Problem —
Write the entries below out again in full. Match every character.

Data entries
[r2SCAN+rVV10] BaTe5 (Cmmm, No. 65): plasma frequency = 3.75 eV, rms Fermi velocity = 6.04 ×10⁵ m/s, resistivity times mean free path = 24.3 ×10⁻¹⁶ Ω m², lowest plasma frequency = 2.44 eV, highest plasma frequency = 5.04 eV, resistivity times mean free path along best axis = 13.7 ×10⁻¹⁶ Ω m²
[DFT-r2SCAN] Ti4C2AsTe (P-6m2, No. 187): plasma frequency = 3.24 eV, rms Fermi velocity = 3.65 ×10⁵ m/s, resistivity times mean free path = 17.8 ×10⁻¹⁶ Ω m², lowest plasma frequency = 2.43 eV, highest plasma frequency = 3.58 eV, resistivity times mean free path along best axis = 14.5 ×10⁻¹⁶ Ω m²
[DFT-r2SCAN] NiRuIrPt (P4mm, No. 99): plasma frequency = 6.30 eV, rms Fermi velocity = 4.78 ×10⁵ m/s, resistivity times mean free path = 6.23 ×10⁻¹⁶ Ω m², lowest plasma frequency = 5.16 eV, highest plasma frequency = 6.80 eV, resistivity times mean free path along best axis = 5.19 ×10⁻¹⁶ Ω m²
[DFT-r2SCAN] TiV2W (F-43m, No. 216): plasma frequency = 4.48 eV, rms Fermi velocity = 3.59 ×10⁵ m/s, resistivity times mean free path = 9.68 ×10⁻¹⁶ Ω m²
[r2SCAN+U] AgMnO3 (Im-3): plasma frequency = 2.79 eV, rms Fermi velocity = 4.10 ×10⁵ m/s, resistivity times mean free path = 26.9 ×10⁻¹⁶ Ω m², spin polarisation of current = 100 %
[r2SCAN+rVV10] ordered Sr0.5Ca0.5YTe2 (P2/m, No. 10): plasma frequency = 3.86 eV, rms Fermi velocity = 6.52 ×10⁵ m/s, resistivity times mean free path = 22.4 ×10⁻¹⁶ Ω m², lowest plasma frequency = 3.16 eV, highest plasma frequency = 4.22 eV, resistivity times mean free path along best axis = 19.1 ×10⁻¹⁶ Ω m²
[DFT-r2SCAN] Ni4Rh (I4/mmm, No. 139): plasma frequency = 6.82 eV, rms Fermi velocity = 4.31 ×10⁵ m/s, resistivity times mean free path = 5.46 ×10⁻¹⁶ Ω m², lowest plasma frequency = 6.18 eV, highest plasma frequency = 7.11 eV, resistivity times mean free path along best axis = 4.83 ×10⁻¹⁶ Ω m²
[DFT-r2SCAN] Ca2PtGe2Si (Fmmm, No. 69): plasma frequency = 3.24 eV, rms Fermi velocity = 5.16 ×10⁵ m/s, resistivity times mean free path = 25.3 ×10⁻¹⁶ Ω m², lowest plasma frequency = 2.37 eV, highest plasma frequency = 3.87 eV, resistivity times mean free path along best axis = 17.7 ×10⁻¹⁶ Ω m²
[DFT-r2SCAN] Sc2OsTl (P4/mmm): plasma frequency = 4.63 eV, rms Fermi velocity = 7.20 ×10⁵ m/s, resistivity times mean free path = 17.0 ×10⁻¹⁶ Ω m², lowest plasma frequency = 3.99 eV, highest plasma frequency = 5.70 eV, resistivity times mean free path along best axis = 11.1 ×10⁻¹⁶ Ω m²
[r2SCAN+rVV10] La6Ge2SbSe3 (C2/m, No. 12): plasma frequency = 2.61 eV, rms Fermi velocity = 5.84 ×10⁵ m/s, resistivity times mean free path = 42.9 ×10⁻¹⁶ Ω m², lowest plasma frequency = 2.32 eV, highest plasma frequency = 2.81 eV, resistivity times mean free path along best axis = 37.5 ×10⁻¹⁶ Ω m²
[DFT-r2SCAN] YPd4P2 (Cmmm, No. 65): plasma frequency = 4.50 eV, rms Fermi velocity = 5.83 ×10⁵ m/s, resistivity times mean free path = 14.8 ×10⁻¹⁶ Ω m², lowest plasma frequency = 4.30 eV, highest plasma frequency = 4.60 eV, resistivity times mean free path along best axis = 13.5 ×10⁻¹⁶ Ω m²
[DFT-r2SCAN] Mg2Pt5Sb (Pbam): plasma frequency = 3.44 eV, rms Fermi velocity = 3.99 ×10⁵ m/s, resistivity times mean free path = 18.8 ×10⁻¹⁶ Ω m², lowest plasma frequency = 3.17 eV, highest plasma frequency = 3.65 eV, resistivity times mean free path along best axis = 18.2 ×10⁻¹⁶ Ω m²
[DFT-r2SCAN] Hf2CoCuGe2 (P3m1, No. 156): plasma frequency = 1.14 eV, rms Fermi velocity = 2.53 ×10⁵ m/s, resistivity times mean free path = 138 ×10⁻¹⁶ Ω m², lowest plasma frequency = 0.72 eV, highest plasma frequency = 1.30 eV, resistivity times mean free path along best axis = 119 ×10⁻¹⁶ Ω m²
[DFT-r2SCAN] Sc4GaC2Sb (P-6m2, No. 187): plasma frequency = 4.50 eV, rms Fermi velocity = 8.09 ×10⁵ m/s, resistivity times mean free path = 21.3 ×10⁻¹⁶ Ω m², lowest plasma frequency = 0.41 eV, highest plasma frequency = 5.50 eV, resistivity times mean free path along best axis = 14.3 ×10⁻¹⁶ Ω m²
[DFT-r2SCAN] Ni2Pt (Immm): plasma frequency = 6.54 eV, rms Fermi velocity = 4.26 ×10⁵ m/s, resistivity times mean free path = 6.13 ×10⁻¹⁶ Ω m², lowest plasma frequency = 6.34 eV, highest plasma frequency = 6.88 eV, resistivity times mean free path along best axis = 5.63 ×10⁻¹⁶ Ω m²
[DFT-r2SCAN] La2NiZn (P2_1/m, No. 11): plasma frequency = 2.48 eV, rms Fermi velocity = 2.94 ×10⁵ m/s, resistivity times mean free path = 26.6 ×10⁻¹⁶ Ω m², lowest plasma frequency = 2.00 eV, highest plasma frequency = 2.77 eV, resistivity times mean free path along best axis = 22.1 ×10⁻¹⁶ Ω m²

Output of the task —
[r2SCAN+rVV10] BaTe5 (Cmmm, No. 65): plasma frequency = 3.75 eV, rms Fermi velocity = 6.04 ×10⁵ m/s, resistivity times mean free path = 24.3 ×10⁻¹⁶ Ω m², lowest plasma frequency = 2.44 eV, highest plasma frequency = 5.04 eV, resistivity times mean free path along best axis = 13.7 ×10⁻¹⁶ Ω m²
[DFT-r2SCAN] Ti4C2AsTe (P-6m2, No. 187): plasma frequency = 3.24 eV, rms Fermi velocity = 3.65 ×10⁵ m/s, resistivity times mean free path = 17.8 ×10⁻¹⁶ Ω m², lowest plasma frequency = 2.43 eV, highest plasma frequency = 3.58 eV, resistivity times mean free path along best axis = 14.5 ×10⁻¹⁶ Ω m²
[DFT-r2SCAN] NiRuIrPt (P4mm, No. 99): plasma frequency = 6.30 eV, rms Fermi velocity = 4.78 ×10⁵ m/s, resistivity times mean free path = 6.23 ×10⁻¹⁶ Ω m², lowest plasma frequency = 5.16 eV, highest plasma frequency = 6.80 eV, resistivity times mean free path along best axis = 5.19 ×10⁻¹⁶ Ω m²
[DFT-r2SCAN] TiV2W (F-43m, No. 216): plasma frequency = 4.48 eV, rms Fermi velocity = 3.59 ×10⁵ m/s, resistivity times mean free path = 9.68 ×10⁻¹⁶ Ω m²
[r2SCAN+U] AgMnO3 (Im-3): plasma frequency = 2.79 eV, rms Fermi velocity = 4.10 ×10⁵ m/s, resistivity times mean free path = 26.9 ×10⁻¹⁶ Ω m², spin polarisation of current = 100 %
[r2SCAN+rVV10] ordered Sr0.5Ca0.5YTe2 (P2/m, No. 10): plasma frequency = 3.86 eV, rms Fermi velocity = 6.52 ×10⁵ m/s, resistivity times mean free path = 22.4 ×10⁻¹⁶ Ω m², lowest plasma frequency = 3.16 eV, highest plasma frequency = 4.22 eV, resistivity times mean free path along best axis = 19.1 ×10⁻¹⁶ Ω m²
[DFT-r2SCAN] Ni4Rh (I4/mmm, No. 139): plasma frequency = 6.82 eV, rms Fermi velocity = 4.31 ×10⁵ m/s, resistivity times mean free path = 5.46 ×10⁻¹⁶ Ω m², lowest plasma frequency = 6.18 eV, highest plasma frequency = 7.11 eV, resistivity times mean free path along best axis = 4.83 ×10⁻¹⁶ Ω m²
[DFT-r2SCAN] Ca2PtGe2Si (Fmmm, No. 69): plasma frequency = 3.24 eV, rms Fermi velocity = 5.16 ×10⁵ m/s, resistivity times mean free path = 25.3 ×10⁻¹⁶ Ω m², lowest plasma frequency = 2.37 eV, highest plasma frequency = 3.87 eV, resistivity times mean free path along best axis = 17.7 ×10⁻¹⁶ Ω m²
[DFT-r2SCAN] Sc2OsTl (P4/mmm): plasma frequency = 4.63 eV, rms Fermi velocity = 7.20 ×10⁵ m/s, resistivity times mean free path = 17.0 ×10⁻¹⁶ Ω m², lowest plasma frequency = 3.99 eV, highest plasma frequency = 5.70 eV, resistivity times mean free path along best axis = 11.1 ×10⁻¹⁶ Ω m²
[r2SCAN+rVV10] La6Ge2SbSe3 (C2/m, No. 12): plasma frequency = 2.61 eV, rms Fermi velocity = 5.84 ×10⁵ m/s, resistivity times mean free path = 42.9 ×10⁻¹⁶ Ω m², lowest plasma frequency = 2.32 eV, highest plasma frequency = 2.81 eV, resistivity times mean free path along best axis = 37.5 ×10⁻¹⁶ Ω m²
[DFT-r2SCAN] YPd4P2 (Cmmm, No. 65): plasma frequency = 4.50 eV, rms Fermi velocity = 5.83 ×10⁵ m/s, resistivity times mean free path = 14.8 ×10⁻¹⁶ Ω m², lowest plasma frequency = 4.30 eV, highest plasma frequency = 4.60 eV, resistivity times mean free path along best axis = 13.5 ×10⁻¹⁶ Ω m²
[DFT-r2SCAN] Mg2Pt5Sb (Pbam): plasma frequency = 3.44 eV, rms Fermi velocity = 3.99 ×10⁵ m/s, resistivity times mean free path = 18.8 ×10⁻¹⁶ Ω m², lowest plasma frequency = 3.17 eV, highest plasma frequency = 3.65 eV, resistivity times mean free path along best axis = 18.2 ×10⁻¹⁶ Ω m²
[DFT-r2SCAN] Hf2CoCuGe2 (P3m1, No. 156): plasma frequency = 1.14 eV, rms Fermi velocity = 2.53 ×10⁵ m/s, resistivity times mean free path = 138 ×10⁻¹⁶ Ω m², lowest plasma frequency = 0.72 eV, highest plasma frequency = 1.30 eV, resistivity times mean free path along best axis = 119 ×10⁻¹⁶ Ω m²
[DFT-r2SCAN] Sc4GaC2Sb (P-6m2, No. 187): plasma frequency = 4.50 eV, rms Fermi velocity = 8.09 ×10⁵ m/s, resistivity times mean free path = 21.3 ×10⁻¹⁶ Ω m², lowest plasma frequency = 0.41 eV, highest plasma frequency = 5.50 eV, resistivity times mean free path along best axis = 14.3 ×10⁻¹⁶ Ω m²
[DFT-r2SCAN] Ni2Pt (Immm): plasma frequency = 6.54 eV, rms Fermi velocity = 4.26 ×10⁵ m/s, resistivity times mean free path = 6.13 ×10⁻¹⁶ Ω m², lowest plasma frequency = 6.34 eV, highest plasma frequency = 6.88 eV, resistivity times mean free path along best axis = 5.63 ×10⁻¹⁶ Ω m²
[DFT-r2SCAN] La2NiZn (P2_1/m, No. 11): plasma frequency = 2.48 eV, rms Fermi velocity = 2.94 ×10⁵ m/s, resistivity times mean free path = 26.6 ×10⁻¹⁶ Ω m², lowest plasma frequency = 2.00 eV, highest plasma frequency = 2.77 eV, resistivity times mean free path along best axis = 22.1 ×10⁻¹⁶ Ω m²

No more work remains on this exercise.